◆ **WORK TASK**
Lines in which "nickel" appears should be pulled from the data below.

Source data
DFT results

According to LDA+SOC, ScGe2SbSe5 [P3m1, trigonal] (remark: doubtful: it includes the strain energy of another functional's geometry) has a formation energy from the elements of -0.58 eV atom⁻¹.
At the r²SCAN level, TiSeTe [R3m, rhombohedral] (remark: doubtful: it includes the strain energy of another functional's geometry) shows a formation energy from the elements of -0.93 eV atom⁻¹.
At the SevenNet-l3i5 (machine-learned potential) level, ZrOS [P213, cubic] shows a formation energy from the elements of -2.46 eV atom⁻¹.
At the WC level, W2PtSi3 (tungsten platinum silicide) [Cm, monoclinic] (remark: doubtful: it includes the strain energy of another functional's geometry) shows a formation energy from the elements of -0.17 eV atom⁻¹.
According to PBEsol, ScAlN2 [R-3m] (remark: doubtful: it includes the strain energy of another functional's geometry) has a formation energy from the elements of -1.66 eV atom⁻¹.
According to r2SCAN+D3(BJ), AuGaS2 (gold gallium sulfide) [P3m1, trigonal] has a formation energy from the elements of -0.17 eV atom⁻¹.
At the r2SCAN+rVV10 level, In2B4N5As [Cm, monoclinic] shows a formation energy from the elements of -0.49 eV atom⁻¹.
According to r²SCAN, NbP (niobium phosphide) [I41md, tetragonal] (remark: doubtful: it includes the strain energy of another functional's geometry) has a formation energy from the elements of -1.11 eV atom⁻¹.
According to rev-vdW-DF2, TiSn2S3Se3 [P3m1, trigonal] has a formation energy from the elements of -0.68 eV atom⁻¹.
At the PET-OMAD-S+D3(BJ) (machine-learned potential) level, ordered AlP0.75As0.25 [Amm2, orthorhombic] shows a formation energy from the elements of -0.47 eV atom⁻¹.
At the MACE-MPA-0 (machine-learned potential) level, LaScAl2O6 [P-3m1] shows a formation energy from the elements of -3.25 eV atom⁻¹.
At the PBE level, ordered PbSe0.5Te0.5 [R-3m, rhombohedral] shows a formation energy from the elements of -0.48 eV atom⁻¹.
At the PBE level, Rb2NiP2 [Cmcm] shows a formation energy from the elements of -0.46 eV atom⁻¹.
At the MACE-MPA-0 (machine-learned potential) level, NbGeC2 [P3m1] shows a formation energy from the elements of 0.22 eV atom⁻¹.
At the PBE+U level, EuScNi4B4 (europium scandium nickel boride) [P4mm, tetragonal] shows a formation energy from the elements of -0.26 eV atom⁻¹.
According to PET-OMat-S (machine-learned potential), CaTiB4C4 [P4/m, tetragonal] has a formation energy from the elements of -0.24 eV atom⁻¹.
According to PBE, Au5Al [R32] has a formation energy from the elements of -0.15 eV atom⁻¹.
According to SevenNet-0 (machine-learned potential), the Fe-Pt-Ni compound Fe7Pt8Ni [Cmmm, orthorhombic] has a formation energy from the elements of -0.17 eV atom⁻¹.
According to MACE-MPA-0 (machine-learned potential), Ca2InPO2 [I4/mmm] has a formation energy from the elements of -1.75 eV atom⁻¹.
According to PBEsol, the Ru-Ni-Al compound RuNiAl2 [P4/mmm, tetragonal] (remark: doubtful: it includes the strain energy of another functional's geometry) has a formation energy from the elements of -0.68 eV atom⁻¹.
At the LDA level, SnReS3Se [P3m1, trigonal] (remark: doubtful: it includes the strain energy of another functional's geometry) shows a formation energy from the elements of -0.24 eV atom⁻¹.
At the PBEsol level, BaGa2Al2 [Imm2] shows a formation energy from the elements of -0.36 eV atom⁻¹.
At the PBE level, Ga4Al2P3Sb3 [P-4m2] (P-4m2 order with 44% unlike pairs) shows a formation energy from the elements of -0.25 eV atom⁻¹.
According to PBEsol, ZnNi2O4 (zinc nickel oxide) [Imma, orthorhombic] has a formation energy from the elements of -1.05 eV atom⁻¹.
At the PET-OMat-S (machine-learned potential) level, CrFeBAs [Pmn21, orthorhombic] shows a formation energy from the elements of 0.08 eV atom⁻¹.
According to SevenNet-l3i5+D3(BJ) (machine-learned potential), K2CdF2Cl2 [P4/mmm, tetragonal] has a formation energy from the elements of -2.17 eV atom⁻¹.
According to PBEsol, the Nb-W compound NbW [Cmmm, orthorhombic] has a formation energy from the elements of -0.06 eV atom⁻¹.
At the r2SCAN+rVV10 level, ilmenite-type SnTiO3 [R-3, rhombohedral] (remark: doubtful: it includes the strain energy of another functional's geometry) shows a formation energy from the elements of -2.62 eV atom⁻¹.
According to MACE-MPA-0 (machine-learned potential), HfZr2NbO8 (hafnium zirconium niobium oxide) [I-4, tetragonal] has a formation energy from the elements of -3.30 eV atom⁻¹.
According to r²SCAN, Hf2Zr2C3As [R-3m, rhombohedral] (remark: doubtful: it includes the strain energy of another functional's geometry) has a formation energy from the elements of -1.12 eV atom⁻¹.
According to LDA, YInN2 (yttrium indium nitride) [P-3m1, trigonal] (remark: doubtful: it includes the strain energy of another functional's geometry) has a formation energy from the elements of -1.06 eV atom⁻¹.
According to PBEsol, the Fe-Mn-Pt-Ni compound Fe3MnPtNi [P4mm, tetragonal] (remark: doubtful) has a formation energy from the elements of -0.03 eV atom⁻¹.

◆ **OUTPUT BELOW**
At the PBE+U level, EuScNi4B4 (europium scandium nickel boride) [P4mm, tetragonal] shows a formation energy from the elements of -0.26 eV atom⁻¹.
According to PBEsol, ZnNi2O4 (zinc nickel oxide) [Imma, orthorhombic] has a formation energy from the elements of -1.05 eV atom⁻¹.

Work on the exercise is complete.